▶ _About this task_: The listing below should be written out exactly; please include all of it.

▶ _Records provided_:
-------------------------
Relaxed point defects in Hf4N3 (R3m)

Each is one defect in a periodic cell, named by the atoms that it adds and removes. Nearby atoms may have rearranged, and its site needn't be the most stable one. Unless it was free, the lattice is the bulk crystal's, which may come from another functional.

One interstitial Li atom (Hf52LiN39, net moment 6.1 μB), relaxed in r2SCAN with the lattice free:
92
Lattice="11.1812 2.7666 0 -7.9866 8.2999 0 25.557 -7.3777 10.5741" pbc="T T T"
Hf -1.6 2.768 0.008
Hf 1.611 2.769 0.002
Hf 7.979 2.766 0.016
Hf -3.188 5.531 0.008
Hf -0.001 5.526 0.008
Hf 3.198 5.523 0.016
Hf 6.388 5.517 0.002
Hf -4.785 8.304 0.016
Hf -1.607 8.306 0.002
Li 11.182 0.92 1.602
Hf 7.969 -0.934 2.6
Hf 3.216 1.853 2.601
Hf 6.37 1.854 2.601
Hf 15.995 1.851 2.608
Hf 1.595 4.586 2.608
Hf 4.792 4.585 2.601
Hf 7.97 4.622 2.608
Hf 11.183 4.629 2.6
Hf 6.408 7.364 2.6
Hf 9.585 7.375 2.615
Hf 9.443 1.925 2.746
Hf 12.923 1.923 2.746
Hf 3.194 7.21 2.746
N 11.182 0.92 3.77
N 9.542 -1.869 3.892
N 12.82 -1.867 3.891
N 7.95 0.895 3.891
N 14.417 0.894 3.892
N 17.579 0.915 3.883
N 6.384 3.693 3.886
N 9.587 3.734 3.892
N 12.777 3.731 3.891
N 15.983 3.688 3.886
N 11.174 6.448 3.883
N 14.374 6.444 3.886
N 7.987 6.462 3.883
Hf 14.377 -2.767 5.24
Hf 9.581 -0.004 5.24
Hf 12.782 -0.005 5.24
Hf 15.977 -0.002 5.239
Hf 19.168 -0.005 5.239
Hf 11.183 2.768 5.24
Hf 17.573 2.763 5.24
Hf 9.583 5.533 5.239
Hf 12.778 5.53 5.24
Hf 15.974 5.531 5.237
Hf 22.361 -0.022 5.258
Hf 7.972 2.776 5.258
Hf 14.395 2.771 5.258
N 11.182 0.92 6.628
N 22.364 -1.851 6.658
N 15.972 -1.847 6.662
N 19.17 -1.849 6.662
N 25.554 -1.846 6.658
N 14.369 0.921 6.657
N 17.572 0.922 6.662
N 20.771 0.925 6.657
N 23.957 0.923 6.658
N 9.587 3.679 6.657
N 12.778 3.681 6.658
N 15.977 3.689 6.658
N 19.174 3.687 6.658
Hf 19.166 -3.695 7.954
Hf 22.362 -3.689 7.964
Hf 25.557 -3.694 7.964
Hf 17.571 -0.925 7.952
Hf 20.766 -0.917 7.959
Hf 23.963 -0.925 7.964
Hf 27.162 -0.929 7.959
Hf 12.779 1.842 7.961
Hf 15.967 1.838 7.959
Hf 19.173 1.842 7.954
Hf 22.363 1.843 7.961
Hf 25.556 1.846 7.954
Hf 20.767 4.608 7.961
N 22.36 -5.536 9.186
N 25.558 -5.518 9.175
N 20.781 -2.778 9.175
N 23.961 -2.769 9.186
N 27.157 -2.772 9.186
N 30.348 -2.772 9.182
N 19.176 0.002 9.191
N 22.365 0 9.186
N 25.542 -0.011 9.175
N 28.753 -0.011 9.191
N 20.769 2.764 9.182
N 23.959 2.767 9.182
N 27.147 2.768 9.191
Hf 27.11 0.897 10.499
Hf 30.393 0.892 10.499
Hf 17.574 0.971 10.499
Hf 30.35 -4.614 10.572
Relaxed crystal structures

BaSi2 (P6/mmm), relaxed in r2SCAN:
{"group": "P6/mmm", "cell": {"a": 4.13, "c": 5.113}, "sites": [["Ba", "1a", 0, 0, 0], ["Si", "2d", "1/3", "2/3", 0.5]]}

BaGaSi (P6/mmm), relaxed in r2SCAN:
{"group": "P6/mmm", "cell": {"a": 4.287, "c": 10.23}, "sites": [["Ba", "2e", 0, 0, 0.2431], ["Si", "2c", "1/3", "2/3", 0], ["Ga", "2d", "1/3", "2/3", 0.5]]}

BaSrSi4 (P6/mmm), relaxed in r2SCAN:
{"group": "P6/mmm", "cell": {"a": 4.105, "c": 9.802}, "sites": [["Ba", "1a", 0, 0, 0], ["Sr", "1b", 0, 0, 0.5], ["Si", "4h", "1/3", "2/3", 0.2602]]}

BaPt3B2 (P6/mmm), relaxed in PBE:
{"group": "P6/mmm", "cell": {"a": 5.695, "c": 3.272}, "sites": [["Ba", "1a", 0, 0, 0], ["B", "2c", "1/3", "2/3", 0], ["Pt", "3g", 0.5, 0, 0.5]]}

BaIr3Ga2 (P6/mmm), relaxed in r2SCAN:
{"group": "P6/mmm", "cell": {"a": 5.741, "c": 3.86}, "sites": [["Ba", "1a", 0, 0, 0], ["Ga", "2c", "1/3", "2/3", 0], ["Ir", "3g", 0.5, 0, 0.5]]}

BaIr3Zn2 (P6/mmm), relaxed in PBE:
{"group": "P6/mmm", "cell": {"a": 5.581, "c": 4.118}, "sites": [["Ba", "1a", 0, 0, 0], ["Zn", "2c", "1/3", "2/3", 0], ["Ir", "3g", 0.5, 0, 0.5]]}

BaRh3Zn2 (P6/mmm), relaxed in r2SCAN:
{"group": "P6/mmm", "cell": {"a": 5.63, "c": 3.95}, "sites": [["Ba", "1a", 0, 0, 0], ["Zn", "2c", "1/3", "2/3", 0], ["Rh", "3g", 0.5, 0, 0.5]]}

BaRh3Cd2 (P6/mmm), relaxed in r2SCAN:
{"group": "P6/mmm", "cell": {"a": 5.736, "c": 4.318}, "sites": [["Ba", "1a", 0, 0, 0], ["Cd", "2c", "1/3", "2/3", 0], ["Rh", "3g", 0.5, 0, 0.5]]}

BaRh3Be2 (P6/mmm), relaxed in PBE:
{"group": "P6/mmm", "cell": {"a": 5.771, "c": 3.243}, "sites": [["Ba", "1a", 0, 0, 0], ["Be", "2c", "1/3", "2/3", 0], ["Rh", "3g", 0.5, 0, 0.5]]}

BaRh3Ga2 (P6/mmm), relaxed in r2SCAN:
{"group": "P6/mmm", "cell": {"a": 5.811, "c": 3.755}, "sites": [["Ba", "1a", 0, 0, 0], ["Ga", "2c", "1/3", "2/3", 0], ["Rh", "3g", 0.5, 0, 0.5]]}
-------------------------
▶ _Response_:
Relaxed point defects in Hf4N3 (R3m)

Each is one defect in a periodic cell, named by the atoms that it adds and removes. Nearby atoms may have rearranged, and its site needn't be the most stable one. Unless it was free, the lattice is the bulk crystal's, which may come from another functional.

One interstitial Li atom (Hf52LiN39, net moment 6.1 μB), relaxed in r2SCAN with the lattice free:
92
Lattice="11.1812 2.7666 0 -7.9866 8.2999 0 25.557 -7.3777 10.5741" pbc="T T T"
Hf -1.6 2.768 0.008
Hf 1.611 2.769 0.002
Hf 7.979 2.766 0.016
Hf -3.188 5.531 0.008
Hf -0.001 5.526 0.008
Hf 3.198 5.523 0.016
Hf 6.388 5.517 0.002
Hf -4.785 8.304 0.016
Hf -1.607 8.306 0.002
Li 11.182 0.92 1.602
Hf 7.969 -0.934 2.6
Hf 3.216 1.853 2.601
Hf 6.37 1.854 2.601
Hf 15.995 1.851 2.608
Hf 1.595 4.586 2.608
Hf 4.792 4.585 2.601
Hf 7.97 4.622 2.608
Hf 11.183 4.629 2.6
Hf 6.408 7.364 2.6
Hf 9.585 7.375 2.615
Hf 9.443 1.925 2.746
Hf 12.923 1.923 2.746
Hf 3.194 7.21 2.746
N 11.182 0.92 3.77
N 9.542 -1.869 3.892
N 12.82 -1.867 3.891
N 7.95 0.895 3.891
N 14.417 0.894 3.892
N 17.579 0.915 3.883
N 6.384 3.693 3.886
N 9.587 3.734 3.892
N 12.777 3.731 3.891
N 15.983 3.688 3.886
N 11.174 6.448 3.883
N 14.374 6.444 3.886
N 7.987 6.462 3.883
Hf 14.377 -2.767 5.24
Hf 9.581 -0.004 5.24
Hf 12.782 -0.005 5.24
Hf 15.977 -0.002 5.239
Hf 19.168 -0.005 5.239
Hf 11.183 2.768 5.24
Hf 17.573 2.763 5.24
Hf 9.583 5.533 5.239
Hf 12.778 5.53 5.24
Hf 15.974 5.531 5.237
Hf 22.361 -0.022 5.258
Hf 7.972 2.776 5.258
Hf 14.395 2.771 5.258
N 11.182 0.92 6.628
N 22.364 -1.851 6.658
N 15.972 -1.847 6.662
N 19.17 -1.849 6.662
N 25.554 -1.846 6.658
N 14.369 0.921 6.657
N 17.572 0.922 6.662
N 20.771 0.925 6.657
N 23.957 0.923 6.658
N 9.587 3.679 6.657
N 12.778 3.681 6.658
N 15.977 3.689 6.658
N 19.174 3.687 6.658
Hf 19.166 -3.695 7.954
Hf 22.362 -3.689 7.964
Hf 25.557 -3.694 7.964
Hf 17.571 -0.925 7.952
Hf 20.766 -0.917 7.959
Hf 23.963 -0.925 7.964
Hf 27.162 -0.929 7.959
Hf 12.779 1.842 7.961
Hf 15.967 1.838 7.959
Hf 19.173 1.842 7.954
Hf 22.363 1.843 7.961
Hf 25.556 1.846 7.954
Hf 20.767 4.608 7.961
N 22.36 -5.536 9.186
N 25.558 -5.518 9.175
N 20.781 -2.778 9.175
N 23.961 -2.769 9.186
N 27.157 -2.772 9.186
N 30.348 -2.772 9.182
N 19.176 0.002 9.191
N 22.365 0 9.186
N 25.542 -0.011 9.175
N 28.753 -0.011 9.191
N 20.769 2.764 9.182
N 23.959 2.767 9.182
N 27.147 2.768 9.191
Hf 27.11 0.897 10.499
Hf 30.393 0.892 10.499
Hf 17.574 0.971 10.499
Hf 30.35 -4.614 10.572
Relaxed crystal structures

BaSi2 (P6/mmm), relaxed in r2SCAN:
{"group": "P6/mmm", "cell": {"a": 4.13, "c": 5.113}, "sites": [["Ba", "1a", 0, 0, 0], ["Si", "2d", "1/3", "2/3", 0.5]]}

BaGaSi (P6/mmm), relaxed in r2SCAN:
{"group": "P6/mmm", "cell": {"a": 4.287, "c": 10.23}, "sites": [["Ba", "2e", 0, 0, 0.2431], ["Si", "2c", "1/3", "2/3", 0], ["Ga", "2d", "1/3", "2/3", 0.5]]}

BaSrSi4 (P6/mmm), relaxed in r2SCAN:
{"group": "P6/mmm", "cell": {"a": 4.105, "c": 9.802}, "sites": [["Ba", "1a", 0, 0, 0], ["Sr", "1b", 0, 0, 0.5], ["Si", "4h", "1/3", "2/3", 0.2602]]}

BaPt3B2 (P6/mmm), relaxed in PBE:
{"group": "P6/mmm", "cell": {"a": 5.695, "c": 3.272}, "sites": [["Ba", "1a", 0, 0, 0], ["B", "2c", "1/3", "2/3", 0], ["Pt", "3g", 0.5, 0, 0.5]]}

BaIr3Ga2 (P6/mmm), relaxed in r2SCAN:
{"group": "P6/mmm", "cell": {"a": 5.741, "c": 3.86}, "sites": [["Ba", "1a", 0, 0, 0], ["Ga", "2c", "1/3", "2/3", 0], ["Ir", "3g", 0.5, 0, 0.5]]}

BaIr3Zn2 (P6/mmm), relaxed in PBE:
{"group": "P6/mmm", "cell": {"a": 5.581, "c": 4.118}, "sites": [["Ba", "1a", 0, 0, 0], ["Zn", "2c", "1/3", "2/3", 0], ["Ir", "3g", 0.5, 0, 0.5]]}

BaRh3Zn2 (P6/mmm), relaxed in r2SCAN:
{"group": "P6/mmm", "cell": {"a": 5.63, "c": 3.95}, "sites": [["Ba", "1a", 0, 0, 0], ["Zn", "2c", "1/3", "2/3", 0], ["Rh", "3g", 0.5, 0, 0.5]]}

BaRh3Cd2 (P6/mmm), relaxed in r2SCAN:
{"group": "P6/mmm", "cell": {"a": 5.736, "c": 4.318}, "sites": [["Ba", "1a", 0, 0, 0], ["Cd", "2c", "1/3", "2/3", 0], ["Rh", "3g", 0.5, 0, 0.5]]}

BaRh3Be2 (P6/mmm), relaxed in PBE:
{"group": "P6/mmm", "cell": {"a": 5.771, "c": 3.243}, "sites": [["Ba", "1a", 0, 0, 0], ["Be", "2c", "1/3", "2/3", 0], ["Rh", "3g", 0.5, 0, 0.5]]}

BaRh3Ga2 (P6/mmm), relaxed in r2SCAN:
{"group": "P6/mmm", "cell": {"a": 5.811, "c": 3.755}, "sites": [["Ba", "1a", 0, 0, 0], ["Ga", "2c", "1/3", "2/3", 0], ["Rh", "3g", 0.5, 0, 0.5]]}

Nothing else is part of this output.